*Task objective*:
Print, in exact form, the lines below from the one containing "midgap 3.22 eV" through the one containing "amorphous S92Ta8 oxynitride", and omit all others.

*Data provided*:
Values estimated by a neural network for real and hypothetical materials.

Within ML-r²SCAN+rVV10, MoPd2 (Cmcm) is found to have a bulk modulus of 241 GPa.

==

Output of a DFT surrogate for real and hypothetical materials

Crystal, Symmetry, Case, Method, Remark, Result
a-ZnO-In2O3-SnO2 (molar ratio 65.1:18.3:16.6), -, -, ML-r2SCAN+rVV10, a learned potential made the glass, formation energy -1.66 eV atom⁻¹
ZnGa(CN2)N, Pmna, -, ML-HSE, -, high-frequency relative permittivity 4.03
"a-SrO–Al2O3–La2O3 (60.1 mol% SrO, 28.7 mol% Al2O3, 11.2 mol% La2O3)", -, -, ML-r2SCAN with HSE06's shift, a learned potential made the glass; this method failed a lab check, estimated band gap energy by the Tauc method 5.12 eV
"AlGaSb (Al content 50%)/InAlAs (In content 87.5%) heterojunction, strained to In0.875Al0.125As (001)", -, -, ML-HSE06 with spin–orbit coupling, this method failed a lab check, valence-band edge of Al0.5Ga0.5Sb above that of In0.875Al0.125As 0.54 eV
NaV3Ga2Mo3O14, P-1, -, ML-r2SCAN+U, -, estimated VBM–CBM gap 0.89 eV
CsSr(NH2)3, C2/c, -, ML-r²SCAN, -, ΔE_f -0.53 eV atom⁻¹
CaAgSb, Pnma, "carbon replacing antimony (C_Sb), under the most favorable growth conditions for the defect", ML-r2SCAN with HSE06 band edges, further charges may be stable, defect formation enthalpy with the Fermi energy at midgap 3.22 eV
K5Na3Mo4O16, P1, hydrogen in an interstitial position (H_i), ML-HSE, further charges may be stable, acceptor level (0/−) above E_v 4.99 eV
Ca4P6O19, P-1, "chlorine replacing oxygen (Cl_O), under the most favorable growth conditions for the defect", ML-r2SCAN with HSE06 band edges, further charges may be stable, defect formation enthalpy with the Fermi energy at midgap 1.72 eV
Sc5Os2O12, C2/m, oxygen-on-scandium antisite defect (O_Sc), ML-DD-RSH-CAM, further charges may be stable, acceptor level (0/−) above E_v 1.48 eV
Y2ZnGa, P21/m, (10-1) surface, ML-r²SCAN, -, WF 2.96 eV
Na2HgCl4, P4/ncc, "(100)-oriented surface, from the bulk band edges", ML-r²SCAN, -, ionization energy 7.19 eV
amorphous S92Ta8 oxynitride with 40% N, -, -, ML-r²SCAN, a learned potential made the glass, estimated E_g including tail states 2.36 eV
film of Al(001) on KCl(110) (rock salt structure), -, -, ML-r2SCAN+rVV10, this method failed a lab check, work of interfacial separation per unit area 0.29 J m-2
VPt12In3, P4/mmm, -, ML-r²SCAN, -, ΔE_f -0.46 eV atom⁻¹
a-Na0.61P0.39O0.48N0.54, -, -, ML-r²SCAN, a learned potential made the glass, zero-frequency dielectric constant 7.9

*Task answer*:
CaAgSb, Pnma, "carbon replacing antimony (C_Sb), under the most favorable growth conditions for the defect", ML-r2SCAN with HSE06 band edges, further charges may be stable, defect formation enthalpy with the Fermi energy at midgap 3.22 eV
K5Na3Mo4O16, P1, hydrogen in an interstitial position (H_i), ML-HSE, further charges may be stable, acceptor level (0/−) above E_v 4.99 eV
Ca4P6O19, P-1, "chlorine replacing oxygen (Cl_O), under the most favorable growth conditions for the defect", ML-r2SCAN with HSE06 band edges, further charges may be stable, defect formation enthalpy with the Fermi energy at midgap 1.72 eV
Sc5Os2O12, C2/m, oxygen-on-scandium antisite defect (O_Sc), ML-DD-RSH-CAM, further charges may be stable, acceptor level (0/−) above E_v 1.48 eV
Y2ZnGa, P21/m, (10-1) surface, ML-r²SCAN, -, WF 2.96 eV
Na2HgCl4, P4/ncc, "(100)-oriented surface, from the bulk band edges", ML-r²SCAN, -, ionization energy 7.19 eV
amorphous S92Ta8 oxynitride with 40% N, -, -, ML-r²SCAN, a learned potential made the glass, estimated E_g including tail states 2.36 eV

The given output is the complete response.